§ **WORK TO COMPLETE**
What you return must be every line below that includes the word "diamond".

§ **DATA**

++++++

Estimated by a model fitted to DFT

Formula, System, Method, Migration barrier [eV]
tetragonal tin monoxide, "diffusion of interstitial Pt, q = +2", estimated DFT-r2SCAN, 1.11
fluorite-type calcium fluoride, "diffusion of interstitial Br, q = +3", ML-DFT-HSE06, 2.01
Rough figures, taken from calculations and perturbed at random

Within approximate DFT-r2SCAN, Li_i migration in orthorhombic Si2N2O (Cmc21) (+1 charge state) is found to have a migration barrier E_m in the [0 0 1] direction of 0.36 eV.
Within approximate DFT-r2SCAN, Co_i migration in cuprite Cu2O (Pn-3m) (+1 charge state, unpaired electrons: 2) (remark: The search reached its limit of time before it had tried every likely hop, so a lower path is likelier than usual) is found to have a migration barrier in all three dimensions of 0.98 eV.
Within approximate DFT-r2SCAN, C_i migration in β-Si3N4 (P63/m) (-2 charge state) is found to have a migration barrier E_m in the [0 0 1] direction of 1.88 eV.
Ag migration by the interstitial mechanism in LiTaO3 (R3c) (rhombohedral, charge +2, unpaired electrons: 1) was studied in approximate DFT-r2SCAN, where its E_m in the (0 0 1) plane equals 1.58 eV.
Within approximate DFT-r2SCAN, H migration by the interstitial mechanism in Ge (Fd-3m) (diamond-cubic, charge -1) is found to have a migration barrier in all three dimensions of 0.45 eV.
Cu migration by the interstitial mechanism in HfZrO4 (Pc) (ordered ferroelectric, charge +1) was studied in approximate DFT-r2SCAN, where its migration barrier E_m in the [1 0 0] direction equals 0.77 eV.
In_i migration in zircon-type HfSiO4 (I41/amd) (+3 charge state) was studied in approximate DFT-r2SCAN, where its migration barrier E_m in the [0 0 1] direction equals 0.5 eV.
S_i migration in β-Ga2O3 (C2/m) (neutral) was studied in approximate DFT-r2SCAN, where its migration barrier E_m in the [0 1 0] direction equals 0.66 eV.
Within approximate DFT-r2SCAN, Si_i migration in zinc-blende ZnSe (F-43m) (+2 charge state) is found to have a migration barrier in all three dimensions of 0.1 eV.
Mg-vacancy-assisted migration of Mg-site Ni in rock-salt MgO (Fm-3m) (-2 charge state, unpaired electrons: 2) was studied in approximate DFT-HSE06, where its migration barrier in all three dimensions equals 1.91 eV.
Cr_i migration in diamond-cubic Si (Fd-3m) (+1 charge state, unpaired electrons: 5) was studied in approximate DFT-r2SCAN, where its migration barrier in all three dimensions equals 0.88 eV.
Within approximate DFT-r2SCAN, Ga migration by the interstitial mechanism in YF3 (Pnma) (orthorhombic, charge +1) is found to have a migration barrier E_m in the [0 1 0] direction of 0.72 eV.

++++++

§ **PROBLEM SOLUTION**
Within approximate DFT-r2SCAN, H migration by the interstitial mechanism in Ge (Fd-3m) (diamond-cubic, charge -1) is found to have a migration barrier in all three dimensions of 0.45 eV.
Cr_i migration in diamond-cubic Si (Fd-3m) (+1 charge state, unpaired electrons: 5) was studied in approximate DFT-r2SCAN, where its migration barrier in all three dimensions equals 0.88 eV.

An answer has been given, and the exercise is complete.